= What to work on =
The line holding "S -2.122 3.707 7.552" and all lines that follow it to the end of the data: return these exactly, and nothing more.

(Records supplied begins)

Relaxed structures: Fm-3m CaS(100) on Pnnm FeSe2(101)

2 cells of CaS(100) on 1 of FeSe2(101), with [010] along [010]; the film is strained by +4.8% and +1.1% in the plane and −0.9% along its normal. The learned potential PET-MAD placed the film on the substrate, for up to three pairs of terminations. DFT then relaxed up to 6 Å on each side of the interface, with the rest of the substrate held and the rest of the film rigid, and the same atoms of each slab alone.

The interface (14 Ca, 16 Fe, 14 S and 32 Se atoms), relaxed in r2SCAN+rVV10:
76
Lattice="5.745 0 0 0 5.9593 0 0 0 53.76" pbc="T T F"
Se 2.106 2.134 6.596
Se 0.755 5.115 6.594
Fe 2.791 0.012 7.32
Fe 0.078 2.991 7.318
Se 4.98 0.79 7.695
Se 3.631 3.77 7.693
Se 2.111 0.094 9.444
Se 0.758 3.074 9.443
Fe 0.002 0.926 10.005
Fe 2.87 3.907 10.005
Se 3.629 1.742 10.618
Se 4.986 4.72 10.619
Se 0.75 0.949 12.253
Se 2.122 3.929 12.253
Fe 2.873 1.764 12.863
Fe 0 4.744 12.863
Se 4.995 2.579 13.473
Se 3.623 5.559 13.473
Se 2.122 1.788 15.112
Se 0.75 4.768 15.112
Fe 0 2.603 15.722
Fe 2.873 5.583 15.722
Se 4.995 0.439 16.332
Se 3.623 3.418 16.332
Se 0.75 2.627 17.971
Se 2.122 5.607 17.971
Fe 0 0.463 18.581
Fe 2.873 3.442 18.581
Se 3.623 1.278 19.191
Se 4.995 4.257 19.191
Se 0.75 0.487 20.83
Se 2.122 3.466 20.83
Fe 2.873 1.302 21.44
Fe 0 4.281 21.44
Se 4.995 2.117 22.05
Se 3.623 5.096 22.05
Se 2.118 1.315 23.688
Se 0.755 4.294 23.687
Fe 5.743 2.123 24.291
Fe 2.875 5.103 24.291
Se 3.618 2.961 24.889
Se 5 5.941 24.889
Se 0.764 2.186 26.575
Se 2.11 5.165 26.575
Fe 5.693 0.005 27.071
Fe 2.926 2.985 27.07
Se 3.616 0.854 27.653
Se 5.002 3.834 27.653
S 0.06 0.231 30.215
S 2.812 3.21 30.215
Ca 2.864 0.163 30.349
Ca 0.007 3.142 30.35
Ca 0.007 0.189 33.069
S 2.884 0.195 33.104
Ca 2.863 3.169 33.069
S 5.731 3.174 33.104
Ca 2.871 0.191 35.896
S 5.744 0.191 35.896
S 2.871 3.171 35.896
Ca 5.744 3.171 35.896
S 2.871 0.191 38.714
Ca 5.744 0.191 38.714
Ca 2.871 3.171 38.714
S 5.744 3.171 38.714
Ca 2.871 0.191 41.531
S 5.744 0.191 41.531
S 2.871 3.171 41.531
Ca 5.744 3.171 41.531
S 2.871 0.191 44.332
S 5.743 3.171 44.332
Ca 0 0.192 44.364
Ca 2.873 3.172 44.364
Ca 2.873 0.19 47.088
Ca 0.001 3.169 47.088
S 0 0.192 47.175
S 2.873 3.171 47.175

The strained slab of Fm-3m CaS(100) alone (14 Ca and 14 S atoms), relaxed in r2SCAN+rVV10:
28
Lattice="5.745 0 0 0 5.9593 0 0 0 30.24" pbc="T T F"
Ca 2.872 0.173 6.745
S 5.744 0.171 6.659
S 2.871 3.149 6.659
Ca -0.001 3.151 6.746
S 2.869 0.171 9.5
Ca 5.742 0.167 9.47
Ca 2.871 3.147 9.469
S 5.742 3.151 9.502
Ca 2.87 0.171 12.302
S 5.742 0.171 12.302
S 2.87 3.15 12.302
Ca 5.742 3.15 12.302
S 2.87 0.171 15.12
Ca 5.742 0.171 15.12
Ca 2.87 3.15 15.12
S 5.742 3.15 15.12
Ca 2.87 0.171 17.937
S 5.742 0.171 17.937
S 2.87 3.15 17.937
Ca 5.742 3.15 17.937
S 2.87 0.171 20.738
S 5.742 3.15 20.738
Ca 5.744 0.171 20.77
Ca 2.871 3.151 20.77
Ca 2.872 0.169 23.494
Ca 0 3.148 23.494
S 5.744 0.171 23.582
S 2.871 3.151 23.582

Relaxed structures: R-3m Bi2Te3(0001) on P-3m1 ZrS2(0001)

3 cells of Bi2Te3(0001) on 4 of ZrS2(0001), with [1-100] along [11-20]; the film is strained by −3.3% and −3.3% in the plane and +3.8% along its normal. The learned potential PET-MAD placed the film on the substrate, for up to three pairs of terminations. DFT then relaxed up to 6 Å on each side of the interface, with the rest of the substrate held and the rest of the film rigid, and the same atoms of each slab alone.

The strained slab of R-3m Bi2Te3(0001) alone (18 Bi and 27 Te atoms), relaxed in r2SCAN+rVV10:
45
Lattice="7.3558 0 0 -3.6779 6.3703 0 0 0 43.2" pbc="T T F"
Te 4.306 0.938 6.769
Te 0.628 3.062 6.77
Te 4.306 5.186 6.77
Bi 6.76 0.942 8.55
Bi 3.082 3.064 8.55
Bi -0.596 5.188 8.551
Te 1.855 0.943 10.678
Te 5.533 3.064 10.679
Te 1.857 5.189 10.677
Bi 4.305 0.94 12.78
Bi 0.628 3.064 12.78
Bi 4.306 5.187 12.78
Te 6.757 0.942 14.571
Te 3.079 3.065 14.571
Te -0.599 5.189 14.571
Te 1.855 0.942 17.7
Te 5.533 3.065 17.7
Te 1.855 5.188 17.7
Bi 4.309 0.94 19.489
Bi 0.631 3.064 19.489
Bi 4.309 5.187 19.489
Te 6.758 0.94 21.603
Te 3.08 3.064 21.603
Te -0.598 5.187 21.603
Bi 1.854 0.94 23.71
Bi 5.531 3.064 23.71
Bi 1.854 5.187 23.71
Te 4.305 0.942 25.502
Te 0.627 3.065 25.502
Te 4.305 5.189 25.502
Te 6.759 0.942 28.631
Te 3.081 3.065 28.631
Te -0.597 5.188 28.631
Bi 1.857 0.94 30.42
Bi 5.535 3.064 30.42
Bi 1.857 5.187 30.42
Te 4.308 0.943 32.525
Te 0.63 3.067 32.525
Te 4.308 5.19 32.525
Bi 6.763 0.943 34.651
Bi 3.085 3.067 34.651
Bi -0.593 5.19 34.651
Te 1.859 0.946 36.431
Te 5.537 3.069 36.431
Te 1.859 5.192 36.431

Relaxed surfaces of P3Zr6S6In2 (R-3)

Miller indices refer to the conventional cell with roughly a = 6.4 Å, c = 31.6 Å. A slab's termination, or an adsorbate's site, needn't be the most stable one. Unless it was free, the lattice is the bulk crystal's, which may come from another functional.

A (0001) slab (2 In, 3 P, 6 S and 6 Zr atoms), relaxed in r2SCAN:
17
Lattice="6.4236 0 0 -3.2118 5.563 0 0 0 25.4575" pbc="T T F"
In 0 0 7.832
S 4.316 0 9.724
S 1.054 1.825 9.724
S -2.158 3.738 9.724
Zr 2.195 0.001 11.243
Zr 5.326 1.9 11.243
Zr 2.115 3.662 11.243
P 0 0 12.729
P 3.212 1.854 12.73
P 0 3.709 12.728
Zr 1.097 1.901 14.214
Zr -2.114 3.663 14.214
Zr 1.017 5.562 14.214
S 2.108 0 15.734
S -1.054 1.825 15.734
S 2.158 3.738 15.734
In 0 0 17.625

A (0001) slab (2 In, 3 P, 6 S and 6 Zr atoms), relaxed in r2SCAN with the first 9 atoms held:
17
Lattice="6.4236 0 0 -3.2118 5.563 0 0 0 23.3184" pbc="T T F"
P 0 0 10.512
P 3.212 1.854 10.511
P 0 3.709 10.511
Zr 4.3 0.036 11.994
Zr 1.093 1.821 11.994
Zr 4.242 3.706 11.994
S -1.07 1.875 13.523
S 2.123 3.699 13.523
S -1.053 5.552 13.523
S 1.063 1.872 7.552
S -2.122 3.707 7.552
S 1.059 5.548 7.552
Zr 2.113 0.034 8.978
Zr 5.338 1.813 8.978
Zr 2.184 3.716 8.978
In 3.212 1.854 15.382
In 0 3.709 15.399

(Records supplied ends)

= Result of the task =
S -2.122 3.707 7.552
S 1.059 5.548 7.552
Zr 2.113 0.034 8.978
Zr 5.338 1.813 8.978
Zr 2.184 3.716 8.978
In 3.212 1.854 15.382
In 0 3.709 15.399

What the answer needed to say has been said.